Exercise: Look below for the line containing "Task: estimate the MVS"; from there through the line containing "Answer: DOS near EF (about ±0.2 eV) 0.939", both lines included, please set down each line exactly and nothing else.

Raw data:
Computed values

Task: estimate the hybrid DFT (HSE06) result for the (100) surface of ThCr2Si2-type SrCo2Si2 (I4/mmm) (3.9 Å film).
Answer: DOS near EF (about ±0.2 eV) 0.455 states/eV per atom

Task: estimate the DFT (r2SCAN) result for a (001)-cut slab of TiPtAu (~8 Å thick, indexed on the ordered crystal's axes, outermost Au replaced by Ag).
Answer: DOS near EF (about ±0.2 eV) 0.797 states/eV per atom

Task: estimate the HSE12 result for a (001) film of Pt6Cu5Sb (about 12 Å thick (on the ordered crystal's own axes), with Au for the outermost Cu).
Answer: DOS near EF (about ±0.2 eV) 0.275 states/eV per atom

Task: estimate the hybrid DFT (HSE06) result for tetragonal LaScPd₂ (P4/mmm, tetragonal).
Answer: DOS near EF (about ±0.2 eV) 0.731 states/eV per atom and mean carrier speed at the Fermi energy 5.205 10⁵ m/s

Q: What does DFT-LDA give for tetragonal MoGeSi (P4/nmm, tetragonal)?
A: The DOS near EF (about ±0.2 eV) is 0.133 states/eV per atom.

Task: estimate the MVS result for the (0001) surface of trigonal CuZnAs (P3̄m1, trigonal) (7.2 Å thick).
Answer: DOS near EF (about ±0.2 eV) 0.429 states/eV per atom

Task: estimate the DFT (PBEsol) result for the (101) surface of Ti4TaCo5 (P4/mmm) (11.4 Å film).
Answer: DOS near EF (about ±0.2 eV) 0.939 states/eV per atom, spin polarization around the Fermi energy 18.56 % and largest local magnetic moment (spin contribution) 0.718 μB

Task: estimate the BEEF-vdW result for the (0001) surface of D019 TiCo₃ (8.2 Å thick) (remark: doubtful).
Answer: DOS near EF (about ±0.2 eV) 1.026 states/eV per atom, spin polarization around the Fermi energy -56.79 % and largest local magnetic moment (spin contribution) 1.343 μB

Task: estimate the DFT-LDA result for the (001) surface of Ti2Ni3 (Cmcm) (8.5 Å film).
Answer: DOS near EF (about ±0.2 eV) 0.834 states/eV per atom

Q: What does vdW-DF3-opt2 give for the (1 0 0) surface of tetragonal Pt₅Au₄ (I4/mmm, tetragonal) (8.5 Å thick)?
A: The DOS near EF (about ±0.2 eV) is 1.203 states/eV per atom.

Task: estimate the DFT (r2SCAN) result for the (1 1 0) surface of ε-Ti₂N (P4₂/mnm, tetragonal) (10.4 Å thick).
Answer: DOS near EF (about ±0.2 eV) 0.723 states/eV per atom

Q: What does hybrid DFT (HSE06) give for the (110) surface of MoAl (Fd-3m) (6.5 Å film)?
A: The DOS near EF (about ±0.2 eV) is 0.452 states/eV per atom.

Task: estimate the r2SCAN+D3(BJ) result for a 2D slab of monoclinic ZrSnS₂Te₂ (Pm, monoclinic) (5 monolayers).
Answer: DOS near EF (about ±0.2 eV) 0.248 states/eV per atom

Task: estimate the DFT (PBEsol) result for the (1 0 0) surface of tetragonal BaSrRu₂O₆ (I4̄2m, tetragonal) (11.1 Å thick).
Answer: DOS near EF (about ±0.2 eV) 0.639 states/eV per atom, spin polarization around the Fermi energy -7.83 % and largest local magnetic moment (spin contribution) 0.784 μB

Q: What does DFT (r2SCAN) give for BaMgAuAg (R3m)?
A: The DOS near EF (about ±0.2 eV) is 0.504 states/eV per atom and the mean carrier speed at the Fermi energy is 6.149 10⁵ m/s.

Q: What does HSEsol give for the (1 1 0) surface of tetragonal ordered W₀.₅Mo₀.₅Ge₂ (P4/mmm, tetragonal) (11.7 Å thick)?
A: The DOS near EF (about ±0.2 eV) is 0.440 states/eV per atom.

Q: What does AM05 give for the (1 0 0) surface of B19 TiAu (9.2 Å thick)?
A: The DOS near EF (about ±0.2 eV) is 1.340 states/eV per atom, the spin polarization around the Fermi energy is 1.16 % and the largest local magnetic moment (spin contribution) is 1.077 μB.

Q: What does DFT (PBEsol) give for orthorhombic ordered NiGe₀.₅Si₀.₅ (Pmc2₁, orthorhombic)?
A: The DOS near EF (about ±0.2 eV) is 0.279 states/eV per atom.

Task: estimate the PBEsol+D3(BJ) result for the (0 0 1) surface of monoclinic CaMgAuAl (C2/m, monoclinic) (22.7 Å thick) (remark: doubtful).
Answer: DOS near EF (about ±0.2 eV) 0.528 states/eV per atom

Q: What does rev-vdW-DF2 give for orthorhombic AlGeTe₃ (Cmc2₁, orthorhombic)?
A: The DOS near EF (about ±0.2 eV) is 0.458 states/eV per atom.

Task: estimate the hybrid DFT (HSE06) result for orthorhombic CaMgNi₂In₄ (Amm2, orthorhombic).
Answer: DOS near EF (about ±0.2 eV) 0.333 states/eV per atom

Task: estimate the DFT (PBEsol) result for the (0 1 0) surface of orthorhombic VMo₂ (Cmcm, orthorhombic) (6.5 Å thick) (remark: doubtful: the k-mesh, or the interpolation on it, may be too coarse).
Answer: DOS near EF (about ±0.2 eV) 1.154 states/eV per atom

Task: estimate the AM05 result for the (1 1 0) surface of tetragonal Sr₂AgGa (P4/mmm, tetragonal) (8.1 Å thick) (remark: doubtful).
Answer: DOS near EF (about ±0.2 eV) 0.864 states/eV per atom

Q: What does MGGAC give for a (110)-cut slab of YScAgCu (approximately 10 Å thick)?
A: The DOS near EF (about ±0.2 eV) is 0.887 states/eV per atom.

Task: estimate the DFT (r2SCAN) result for a (001) film of MgPd2As (about 8 Å thick (on the ordered crystal's own axes), with In for the outermost Mg).
Answer: DOS near EF (about ±0.2 eV) 0.442 states/eV per atom

Q: What does vdW-DF3-opt1 give for a (010)-cut slab of La₂AgSi (~9 Å thick, indexed on the ordered crystal's axes, outermost Ag replaced by Au)?
A: The DOS near EF (about ±0.2 eV) is 1.042 states/eV per atom.

Q: What does DFT (PBEsol) give for the (1 1 0) surface of tetragonal PtAu₄Ag₄ (I4/mmm, tetragonal) (12.1 Å thick)?
A: The DOS near EF (about ±0.2 eV) is 0.244 states/eV per atom.

Task: estimate the hybrid DFT (HSE06) result for the (0001) surface of hexagonal BaAu₃Bi₃ (P6₃/m, hexagonal) (12.0 Å thick).
Answer: DOS near EF (about ±0.2 eV) 0.231 states/eV per atom

Q: What does DFT-LDA give for monoclinic SnMoSe₃Te (Pm, monoclinic)?
A: The DOS near EF (about ±0.2 eV) is 0.578 states/eV per atom.

Q: What does EV93 give for a (101)-cut slab of Pt₃Ga (~9 Å thick, outermost Pt replaced by Pd)?
A: The DOS near EF (about ±0.2 eV) is 0.684 states/eV per atom.

Task: estimate the N12 result for the (10-10) surface of Sc3Ru2IrAl3 (P-62m) (11.7 Å film).
Answer: DOS near EF (about ±0.2 eV) 0.488 states/eV per atom

Task: estimate the DFT (PBEsol) result for the (1 0 0) surface of orthorhombic SrAg₅Se₄ (Immm, orthorhombic) (6.3 Å thick).
Answer: DOS near EF (about ±0.2 eV) 0.279 states/eV per atom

Reply to the task:
Task: estimate the MVS result for the (0001) surface of trigonal CuZnAs (P3̄m1, trigonal) (7.2 Å thick).
Answer: DOS near EF (about ±0.2 eV) 0.429 states/eV per atom

Task: estimate the DFT (PBEsol) result for the (101) surface of Ti4TaCo5 (P4/mmm) (11.4 Å film).
Answer: DOS near EF (about ±0.2 eV) 0.939 states/eV per atom, spin polarization around the Fermi energy 18.56 % and largest local magnetic moment (spin contribution) 0.718 μB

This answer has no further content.